### Task:
The answer must consist of each line below that holds the word "metals", copied as it stands.
--- START ---
According to GLLB-SC, AlB7N8 in Cm, #8 (at 2 GPa) has a mean electron effective mass of 1.69 m_e. At the WC level, L10 ZnPt (-0.5% biaxial strain in the (001) plane) shows a density of states within about 0.2 eV of the Fermi level of 0.228 states/eV per atom and a mean Fermi velocity of 11.07 10⁵ m/s.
First-principles data

OH-terminated a-InGaZnO4, 6.9 OH/nm², etch step *Zn + *OH + HBr(g) → *Zn-Br + H2O(g) (HBr turning OH into H2O, with its Br going to Zn), 1.16 nm² surface cell | rev-vdW-DF2//r²SCAN+rVV10 (remark: not checked against measurements; one patch of a glass that a learned potential made; the surface is metastable, as it has a lower form) | reaction energy (from the separated reactants to the separated products) -0.91 eV | reaction energy (from the separated reactants to the adsorbed products, before desorption) -0.97 eV | desorption energy of the gaseous product 0.07 eV
CH3O on the (111) surface of iridium precovered with 7.8 chlorine atoms per nm², surface cell area 1.03 nm² | rev-vdW-DF2 (remark: the layer rearranges into a higher form than its reference, and a lower one may exist; the search may have missed a lower arrangement of the layer) | shortest bond from adsorbate O to surface Ir 2.14 Å | C-H bond length within the adsorbate 1.10 Å | C-O bond length within the adsorbate 1.44 Å
the reaction AlH(CH3)2F* + IrF5* → Al(CH3)2F* + IrHF5* on Al/Ir-terminated IrAl(110) | rev-vdW-DF2 (remark: this method puts whole depositions too far uphill; a bond is so stretched that an adsorbate may be little more than its pieces) | reaction energy (each species adsorbed separately) 0.91 eV
indium zinc oxide (amorphous, 1 In per 1 Zn), O atom (bonded to 2 In and 2 Zn; 2.47 Å from the defect) (the lower in coupling of 2 such) at interstitial H (charge -1; as H on metal; nearest metals Zn at 1.7 Å, Zn at 1.8 Å, In at 2.8 Å, Zn at 2.9 Å and Zn at 3.1 Å) | LAK on r²SCAN geometries (remark: such values missed their lab check; a learned potential made the glass; usually not the lowest form at this charge) | quadrupole coupling C_Q of ¹⁷O 1.42 MHz
CoSi (cobalt monosilicide) [P213], Fe-for-Si substitution (Fe_Si) | PBEsol + defect scattering theory (remark: not checked against measurements; only the initial slope, as a whole at.% may add far less; the functionals differ widely) | residual resistivity in the dilute limit 185 μΩ cm per at.%
Si3N4 (silicon nitride) [P63/m], β-Si3N4 type, (0001) biaxial tension with equal in-plane strains, zero stress along the plane normal | RPBE | mean in-plane true stress (at 0.8% biaxial strain) 4.15 GPa | mean in-plane true stress (at 2% biaxial strain) 10.1 GPa | mean in-plane true stress (at 4% biaxial strain) 18.9 GPa | mean in-plane true stress (at 6% biaxial strain) 26.3 GPa | mean in-plane true stress (at 8% biaxial strain) 32.2 GPa | mean in-plane true stress (at 10% biaxial strain) 36.6 GPa
gas-phase ligand exchange Ir(hfac)(CO)2 + AlH3 → IrH(CO)2 + AlH2(hfac), hfac: hexafluoroacetylacetonate | ωB97X-D3(BJ) | reaction entropy at 298 K and 1 bar 40.2 J/(mol K) | zero-point contribution to the reaction enthalpy 6.3 kJ/mol
dissociation of adsorbed CCN into adsorbed CN and adsorbed C on the Si-terminated (112) surface of tetragonal WSi2 | r²SCAN+rVV10//rev-vdW-DF2 (remark: not checked against measurements; the surface itself rearranges) | reaction energy (each species adsorbed separately) 0.98 eV
single Ge atom adsorbed on Si(111) with a monolayer of H (one atop each top-layer Si atom) | transition-state theory on PBEsol (remark: the same calculation in r2SCAN+rVV10 missed its lab check on barriers; it has partly or wholly broken a bond of the surface; the prefactor is assumed, and may be tenfold off) | rate per path of hopping in the easiest direction (25 °C) 0.24 s⁻¹ | rate per path of hopping in the easiest direction (100 °C) 150 s⁻¹ | rate per path of hopping in the easiest direction (250 °C) 250000 s⁻¹ | rate per path of hopping in the easiest direction (400 °C) 1.6e+07 s⁻¹
atomic N adsorbed on hydroxylated anatase TiO2(001), with 4.7 terminal OH per nm², coverage 0.78 per nm², reacted: NH (with H from the surface, on O and Ti) | r²SCAN+rVV10 (remark: not checked against measurements; the real surface's reconstruction is left out; other products may be lower) | reactive adsorption energy from the gas (negative if exothermic) -2.01 eV
the gas-phase ion-pair formation e⁻ + ICN → CI⁻ + N⁺ + e⁻, parent molecule: cyanogen iodide | B2GP-PLYP-D3(BJ)//ωB97X-D3(BJ) (remark: not checked against measurements) | thermochemical threshold energy at 0 K 21.10 eV
gaseous InMe2(CH2Ph), name: (benzyl)dimethylindium | ωB97M-V//ωB97X-D3(BJ) | C 2p share of the orbital emptied by vertical ionization 87 % | In 5p share of the orbital emptied by vertical ionization 6 % | root-mean-square radius of the orbital emptied by vertical ionization 2.4 Å
loss of one H atom from adsorbed CH2CH to the surface, forming C2H2* and H*, on Al-terminated Al3Ta(110) | r²SCAN+rVV10//rev-vdW-DF2 (remark: not checked against measurements) | reaction energy (each species adsorbed separately) 0.63 eV
amorphous In-Ga-Zn oxide (In:Ga:Zn = 3:1:2), O atom (neighbours Zn at 1.92 Å (which has 4 O), Zn at 2.08 Å (4 O), In at 2.17 Å (6 O), In at 2.24 Å (5 O); 1.94 Å from the defect) at an O vacancy (charge +2; the missing O was bonded to 2 In and 1 Zn; nearest metals Zn at 2.0 Å, In at 2.3 Å, In at 2.6 Å, Ga at 3.2 Å and Zn at 3.3 Å) | r2SCAN meta-GGA (remark: such values missed their lab check; a learned potential made the glass) | quadrupole coupling C_Q of ¹⁷O 2.49 MHz | field-gradient asymmetry η 0.23
Si27C18O45H54 model of porous organosilicate glass (SiCOH) with two methyls for every three silicon atoms, one Cl2 molecule, energetically preferred site in one glass model, centered 3.02 Å from the nearest atom of the unperturbed network, closest approach Cl–O at 2.69 Å | rev-vdW-DF2 on r²SCAN+rVV10 geometries (remark: not checked against measurements; the glass is a bond-switching model; for the intact gas, which may also react with the glass) | solution energy (from the free gas, negative if bound) -0.45 eV
gaseous Si(iBu)Cl3, name: trichloro(isobutyl)silane | r²SCAN-D4//ωB97X-D3(BJ) (remark: not checked against measurements) | vertical ionization energy 10.16 eV | adiabatic ionization energy 9.52 eV | anion vertical detachment energy 2.55 eV
amorphous sp²-bonded BN, one Xe atom, at one cell's bottleneck, in a ring of 8 B and 8 N atoms, centred 2.44 Å from the nearest atom of the undisturbed glass, closest contact Xe to B 2.63 Å, at the transition state | r²SCAN+rVV10 (remark: the glass is a bond-switching model) | harmonic wavenumber of the guest with the glass held still (highest mode) 180 cm-1 | harmonic wavenumber of the guest with the glass held still (2nd highest mode) 160 cm-1
ZrO2 (zirconium dioxide) [P42/nmc], K at an interstitial site (K_i) | r²SCAN with HSE06 band edges (remark: a lower state may be missing; the carriers may be the host's own; a further charge may be stable) | highest stable charge 1 e | lowest stable charge 0.00 e
cyclo[CH(O)CH2CHCHCHCH] adsorbed on Ru(10-15) | rev-vdW-DF2 (remark: this method missed its lab check) | formation energy (against H2O(g), CH4(g) and H2(g)) 4.20 eV
the sublimation Cu2(C15H28N3)2(s) → Cu2(C15H28N3)2(g) (C15H28N3 has SMILES CN(C)C(=NC1CCCCC1)[N-]C1CCCCC1), molecular crystal, space group P-1, 2 formula units per primitive cell | r²SCAN-D4//rev-vdW-DF2 (remark: the same calculation in rev-vdW-DF2 missed its lab check on differences between like compounds) | static sublimation energy (no vibrations) 170.5 kJ/mol | sublimation enthalpy at 298 K (estimated as the static energy minus 2RT) 165.6 kJ/mol | D4 dispersion part of the static sublimation energy 127.7 kJ/mol
gaseous AsPhCl2⁻, doublet, anion of: dichloro(phenyl)arsine | ωB97X-D3(BJ) | As-C distance (center to ligand) 1.966 Å | As-Cl distance (center to ligand) 2.473 Å | C-As-Cl angle 91 degrees | Cl-As-Cl angle 178 degrees
Ge(100)-(2×1), with one H on each dimer atom, etch step (*Ge)2(*GeH)GeF + H2O(g) → (*Ge)2GeF(OH) + *GeH2 (H2O breaking the Ge-Ge dimer bond), 1.28 nm² cell | HSE06-D3(BJ)//r²SCAN+rVV10 (remark: its k-points omit Γ, so the gap may be too wide) | calculated gap of the thin slab with its surface states (before the step) 1.75 eV | highest occupied level of the slab (before the step, relative to vacuum) -5.41 eV | lowest unoccupied level of the slab (before the step, relative to vacuum) -3.66 eV | calculated gap of the thin slab with its surface states (at the transition state) 1.78 eV | calculated gap of the thin slab with its surface states (with the products adsorbed) 1.83 eV
gas-phase reaction Ru(C2H5)Cp(CO) + C6H5OH → RuH(OC6H5)(C2H5)Cp(CO), second reactant: a molecular model of a phenolic hydroxyl; surface modeled: an oxidised carbon mask, or a resist | transition-state theory with Eckart tunneling on r²SCAN-D4//ωB97X-D3(BJ) (remark: not checked against measurements) | log10 of the rate constant in cm³ molecule⁻¹ s⁻¹ (100 °C, high-pressure limit) -23.6 | log10 of the rate constant in cm³ molecule⁻¹ s⁻¹ (200 °C, high-pressure limit) -22.0 | log10 of the rate constant in cm³ molecule⁻¹ s⁻¹ (300 °C, high-pressure limit) -21.0 | log10 of the rate constant in cm³ molecule⁻¹ s⁻¹ (400 °C, high-pressure limit) -20.2
gallium zinc oxide (amorphous, 2 Ga per 1 Zn), Ga atom (bonded to 4 O; 3.65 Å from the defect) at interstitial H (charge -1; as H on metal; nearest metals Ga at 1.6 Å, Zn at 1.8 Å, Ga at 2.9 Å, Ga at 3.2 Å and Zn at 3.2 Å) | LAK on r²SCAN geometries (remark: such values missed their lab check; a learned potential made the glass; usually not the lowest form at this charge; includes a lasting rearrangement of the glass; the sign means little, as η is near 1) | quadrupole coupling C_Q of ⁷¹Ga -15.2 MHz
--- END ---
### Task answer:
indium zinc oxide (amorphous, 1 In per 1 Zn), O atom (bonded to 2 In and 2 Zn; 2.47 Å from the defect) (the lower in coupling of 2 such) at interstitial H (charge -1; as H on metal; nearest metals Zn at 1.7 Å, Zn at 1.8 Å, In at 2.8 Å, Zn at 2.9 Å and Zn at 3.1 Å) | LAK on r²SCAN geometries (remark: such values missed their lab check; a learned potential made the glass; usually not the lowest form at this charge) | quadrupole coupling C_Q of ¹⁷O 1.42 MHz
amorphous In-Ga-Zn oxide (In:Ga:Zn = 3:1:2), O atom (neighbours Zn at 1.92 Å (which has 4 O), Zn at 2.08 Å (4 O), In at 2.17 Å (6 O), In at 2.24 Å (5 O); 1.94 Å from the defect) at an O vacancy (charge +2; the missing O was bonded to 2 In and 1 Zn; nearest metals Zn at 2.0 Å, In at 2.3 Å, In at 2.6 Å, Ga at 3.2 Å and Zn at 3.3 Å) | r2SCAN meta-GGA (remark: such values missed their lab check; a learned potential made the glass) | quadrupole coupling C_Q of ¹⁷O 2.49 MHz | field-gradient asymmetry η 0.23
gallium zinc oxide (amorphous, 2 Ga per 1 Zn), Ga atom (bonded to 4 O; 3.65 Å from the defect) at interstitial H (charge -1; as H on metal; nearest metals Ga at 1.6 Å, Zn at 1.8 Å, Ga at 2.9 Å, Ga at 3.2 Å and Zn at 3.2 Å) | LAK on r²SCAN geometries (remark: such values missed their lab check; a learned potential made the glass; usually not the lowest form at this charge; includes a lasting rearrangement of the glass; the sign means little, as η is near 1) | quadrupole coupling C_Q of ⁷¹Ga -15.2 MHz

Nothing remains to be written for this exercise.